§ Work instruction: Copy exactly, please, the lines of the data from its start through the line containing "amorphous multicomponent oxide".

§ Records to process:
Calculated properties

Mg3Pd (P63cm), r2SCAN structure | r²SCAN | ρλ along the a axis at constant λ 13.4 ×10⁻¹⁶ Ω m² | c-axis ρ₀λ figure of merit in the constant-mean-free-path approximation 11.7 ×10⁻¹⁶ Ω m² | resistivity scaling figure of merit ρλ (constant-λ approximation, from orientation-averaged σ) 12.8 ×10⁻¹⁶ Ω m²
amorphous multicomponent oxide with In, Ga and Zn cations in a mole ratio of 5:1:3, O atom (neighbours Ga at 1.84 Å (which has 4 O), Zn at 2.00 Å (4 O), In at 2.20 Å (6 O), In at 2.44 Å (6 O)), defect-free, quenched sample 2, 1 eV broadening, energy scale calibrated to ZnO's measured peak | r2SCAN with half a core hole (remark: not checked against measurements; a learned potential made the glass) | cross section at the 1st of 2 maxima in the O K-edge NEXAFS spectrum 1.22 Mb | O K-edge XAS peak cross-section (peak 2 of 2) 1.12 Mb
GaN, layered hexagonal, buckling suppressed by constraint, Dy dopant on 8.33% of cation sites, stress-free, one quasi-random Ga44Dy4N48 cell | HSE06 on r2SCAN+rVV10 geometries (remark: not checked against measurements; 4f levels left out) | valence band offset relative to the wurtzite phase (anion-aligned) 0.61 eV | CBM relative to wurtzite CBM (aligned at the anions) -0.05 eV
H-terminated Si(001)-(2×1), reaction SnCl2(g) + H* → SnHCl2* (insertion in a surface bond) at a surface Ge atom next to Si, 2.36 nm² cell | HSE06-D3(BJ)//r2SCAN+rVV10 with a ωB97M-V cluster correction (remark: not checked against measurements) | E(pre-reaction complex) − E(surface) − E(gas-phase reactant) -0.71 eV | E_rxn of the product vs. separated reactants -0.76 eV
CH3CH(CH3)CHC(CH3)CH3 adsorbed on Ru(10-15) | rev-vdW-DF2 (remark: this method missed its lab check on binding energies) | harmonic-oscillator adsorption free energy at 10 Pa, 200 °C -0.58 eV | harmonic-oscillator adsorption free energy at 10 Pa, 300 °C -0.27 eV | harmonic-oscillator adsorption free energy at 10 Pa, 400 °C 0.02 eV
amorphous TiO2 with 4.1 OH per nm², reaction [C5H13O2Si]* + Ru(tmm)(CO)3 → [C5H13O2Si]Ru(tmm)(CO)2* + CO (Ru(tmm)(CO)3 = tricarbonyl(trimethylenemethane)ruthenium) at a full inhibitor layer of trimethoxy(propyl)silane (bound by Si(nPr)(OMe)3 + H* → SiC5H13O2* + CH4O; 2.0 per nm²), 1.46 nm² cell, gas at 10 Pa | transition-state theory on optB88-vdW//r2SCAN+rVV10 (remark: not checked against measurements; one patch of a glass that a learned potential made; with estimated vibrations) | E_a for desorption of the gaseous product (Arrhenius, 250 °C) 0.25 eV | log10(k_des/s⁻¹) of the gaseous product at 250 °C 11.9
a-InGaZnO4, In atom (with a share of the trapped electrons; neighbours O at 2.14, 2.20, 2.30 and 2.36 Å; nearest metal In at 2.93 Å; 2.85 Å from the defect) at interstitial H (charge -1; as a hydroxyl; nearest metals Ga at 2.5 Å, In at 2.7 Å, In at 2.9 Å, In at 2.9 Å and Zn at 3.0 Å) | HSE06 on r2SCAN geometries (remark: such values missed their lab check, which had only other elements; a learned potential made the glass; it may ionize in a larger cell; metals trap two of the electrons, and in HSE06 such forms are almost never as stable as charge +1; includes a lasting rearrangement of the glass) | indium-115 quadrupolar coupling C_Q 166 MHz | EFG tensor asymmetry 0.62
CuLuSb2 (P4/nmm), r2SCAN structure | r2SCAN + Boltzmann transport with a constant mean free path (remark: this method missed its lab check; the mean Hall coefficient's sign depends on the scattering that is assumed; the bands' parts of the mean Hall coefficient nearly cancel, so unequal scattering could change even its sign; so anisotropic that a polycrystal's value can lie far from the mean) | low-field ordinary Hall constant at 295 K for a field applied along the a direction (positive if hole-like) -0.445 ×10⁻¹⁰ m³/C | low-field ordinary Hall coefficient R_H at 295 K for B ∥ c 1.77 ×10⁻¹⁰ m³/C | direction-averaged ordinary low-field Hall coefficient R_H at 295 K (negative for electrons) 0.293 ×10⁻¹⁰ m³/C
SiH3 adsorbed on Si-terminated ZrSi2(021) (axes c < a < b) | rev-vdW-DF2 | shortest adsorbate-surface Si-Si bond length 2.32 Å | minimum bond length from adsorbed-species silicon to surface zirconium 3.00 Å | minimum bond length from adsorbed-species hydrogen to surface zirconium 2.16 Å | length of the longest Si-H bond within the adsorbed species 1.56 Å
SiH2N(C(CH3)(NCH(CH3)2))(CH(CH3)2) adsorbed on the (111) surface of NiSi terminated by both Ni and Si | rev-vdW-DF2 | minimum bond length from adsorbed-species nitrogen to surface silicon 1.88 Å | minimum bond length from adsorbed-species silicon to surface nickel 2.22 Å | longest intra-adsorbate C-C bond length 1.54 Å | length of the longest C-N bond within the adsorbed species 1.50 Å | N–Si bond length in the adsorbate 1.87 Å | Si–H bond length in the adsorbate 1.50 Å
Cu (Fm-3m), Mg on Cu's site at the 1/2⟨110⟩ edge dislocation, Burgers vector 1/2⟨110⟩, line along ⟨112⟩, glide plane (111), one defect per 8.7 Å of line | r2SCAN on PBEsol geometries (remark: this method missed its lab check) | E_b to the dislocation, positive if attractive 0.32 eV
transition state for H diffusion into W(110), the most weakly bound atom of an adsorbed layer of 15.8 H atoms/nm² (9 per cell), with the others left on the surface, between its most stable site on the surface and that up to 2.15 Å deep | rev-vdW-DF2 (remark: the saddle leads to a state with another adatom moved) | maximum host-atom displacement induced by all H atoms in the cell 0.27 Å | energy cost of the host-lattice distortion caused by all H atoms in the cell together 0.54 eV
L12 NbZn3 | GGA-PBEsol (remark: not checked against measurements) | squared Drude plasma energy 21.1 eV²
amorphous SiO2 with 4.1 OH/nm², reaction O-H* + MoF6 → O-MoF5* + HF at a full inhibitor layer of acetic acid (bound by AcOH + OH* → C2H3O2* + H2O; 3.4 per nm²), less one molecule per cell,, 1.45 nm² cell, gas at 10 Pa | transition-state theory on r2SCAN+rVV10 (remark: not checked against measurements; one patch of a glass that a learned potential made; the slab has a lower form; with estimated vibrations) | base-10 logarithm of the Arrhenius A factor for reaction from the adsorbed precursor state in s⁻¹ at 400 °C 13.2 | log10[k(400 °C)/s⁻¹] for the adsorbed precursor state reacting 7.3
GaSb (gallium antimonide), In_Ga, neutral, 1e20 defects/cm³ | HSE06 (partly with r2SCAN force constants) + T-matrix and Boltzmann transport (remark: the same calculation in r2SCAN missed its lab check) | lattice thermal conductivity (T = 300 K, boundary mean free path Λ_b = 20 nm) 4.24 W/(m K) | lattice thermal conductivity (T = 300 K, boundary mean free path Λ_b = 100 nm) 9.22 W/(m K) | lattice thermal conductivity (T = 300 K, boundary mean free path Λ_b = 1000 nm) 18.6 W/(m K)
rutile TiO2 with 4 Ti replaced by Zr in a supercell of 8 formula units, one quasi-random cell, stress-free, space group P1, the ideal rutile cell's axes a ≤ b | GGA-PBEsol (remark: the same calculation in PBEsol on the r2SCAN+rVV10 structure missed its lab check) | electronic dielectric constant along a 5.84 | high-frequency relative permittivity ε_∞ in the b direction 5.83 | optical-frequency dielectric constant for E ∥ c 6.80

§ Answer to the exercise:
Calculated properties

Mg3Pd (P63cm), r2SCAN structure | r²SCAN | ρλ along the a axis at constant λ 13.4 ×10⁻¹⁶ Ω m² | c-axis ρ₀λ figure of merit in the constant-mean-free-path approximation 11.7 ×10⁻¹⁶ Ω m² | resistivity scaling figure of merit ρλ (constant-λ approximation, from orientation-averaged σ) 12.8 ×10⁻¹⁶ Ω m²
amorphous multicomponent oxide with In, Ga and Zn cations in a mole ratio of 5:1:3, O atom (neighbours Ga at 1.84 Å (which has 4 O), Zn at 2.00 Å (4 O), In at 2.20 Å (6 O), In at 2.44 Å (6 O)), defect-free, quenched sample 2, 1 eV broadening, energy scale calibrated to ZnO's measured peak | r2SCAN with half a core hole (remark: not checked against measurements; a learned potential made the glass) | cross section at the 1st of 2 maxima in the O K-edge NEXAFS spectrum 1.22 Mb | O K-edge XAS peak cross-section (peak 2 of 2) 1.12 Mb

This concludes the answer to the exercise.